# Aim of the exercise
Identify every line in the records below that contains the word "OMAD", and copy each of those lines.

# Data in this exercise

Simulation summary

We ran MACE-MPA-0 (machine-learned potential) on ScSn3As4 (space group Pm-3m) and found that its incompressibility is 73 GPa.
We ran rev-vdW-DF2 on SrCu2Sb2 (space group P4/nmm) and found that its V/N is 23 Å³/atom.
When TiCoAg2Al2 (space group Amm2) is calculated with r²SCAN (remark: doubtful: it includes the strain energy of another functional's geometry), the E_f is 0.0 eV/atom.
When TaNbCN (space group P4/mmm) is calculated with PBE, the single-crystal elastic constant C13 is 137.3 GPa, the single-crystal elastic constant C33 is 681.8 GPa, the single-crystal elastic constant C44 is 139.3 GPa, the Poisson's ratio (Voigt–Reuss–Hill average) is 0.259, the polycrystalline longitudinal elastic wave velocity vl is 7.032 km/s and the polycrystalline transverse sound velocity is 4.011 km/s.
When Zn2SSe (space group P-4m2) is calculated with PET-OMAD-S (machine-learned potential), the single-crystal elastic constant C44 is 41.90 GPa, the Poisson's ratio (Voigt–Reuss–Hill average) is 0.307, the polycrystalline longitudinal elastic wave velocity vl is 4.771 km/s, the polycrystalline transverse sound velocity is 2.519 km/s and the elastic Debye temperature θD is 305.1 K.
When Y6TaNbO14 (space group C2/m) (-1.5% biaxial strain in the (010) plane) is calculated with r²SCAN, the calculated minimum direct band gap is 3.466 eV.
We ran optB88-vdW on Ti6AlSiC4 (space group P-6m2) and found that its density of states N(E) averaged over approximately EF ± 0.4 eV is 0.320 states/eV per atom.
We ran vdW-DF-cx on SnGeSi5C5 (space group Cm) (-1% biaxial strain in the (001) plane) and found that its density of states N(E) averaged over approximately EF ± 0.4 eV is 0.144 states/eV per atom.
When ScGa2Al3N6 (space group Cm) is calculated with PBE, the calculated minimum direct band gap is 2.962 eV.
When LaScAl2O6 (space group Imm2) is calculated with r²SCAN, the E_f is -3.6 eV/atom.
We ran PET-OMAD-S (machine-learned potential) on ZnTiPt2 (space group Fm-3m) and found that its E_f is -0.7 eV/atom.
We ran LDA on SnTiO2 (space group R-3m) and found that its E_f is -2.3 eV/atom.
When Sr2ZrO4 (space group Pbam) (-1% biaxial strain in the (010) plane) is calculated with PBE, the unit cell dimension a is 6.028 angstrom, the b lattice parameter is 10.47 angstrom, the lattice parameter c is 3.370 angstrom, the volumetric mass density is 5.162 g cm⁻³, the avg. NN distance rNN is 2.230 angstrom and the min. Sr–1NN distance is 2.492 angstrom.
We ran PBE+D3(BJ) on TaTiS2Se2 (space group C2/m) and found that its unit cell dimension a is 13.11 angstrom, its b lattice parameter is 3.400 angstrom, its lattice parameter c is 5.896 angstrom, its volumetric mass density is 6.342 g cm⁻³, its avg. NN distance rNN is 2.475 angstrom and its conventional unit cell angle β is 116.0 degrees.
When Mo4SSeTe6 (space group P3m1) (-0.8% biaxial strain in the (0001) plane) is calculated with rev-vdW-DF2, the V/N is 23 Å³/atom.
We ran PBE0@PBE on ordered Ge0.5Si0.5C (space group R3m) (-1% biaxial strain in the (11-20) plane) and found that its calculated minimum direct band gap is 4.265 eV.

# Task solution
When Zn2SSe (space group P-4m2) is calculated with PET-OMAD-S (machine-learned potential), the single-crystal elastic constant C44 is 41.90 GPa, the Poisson's ratio (Voigt–Reuss–Hill average) is 0.307, the polycrystalline longitudinal elastic wave velocity vl is 4.771 km/s, the polycrystalline transverse sound velocity is 2.519 km/s and the elastic Debye temperature θD is 305.1 K.
We ran PET-OMAD-S (machine-learned potential) on ZnTiPt2 (space group Fm-3m) and found that its E_f is -0.7 eV/atom.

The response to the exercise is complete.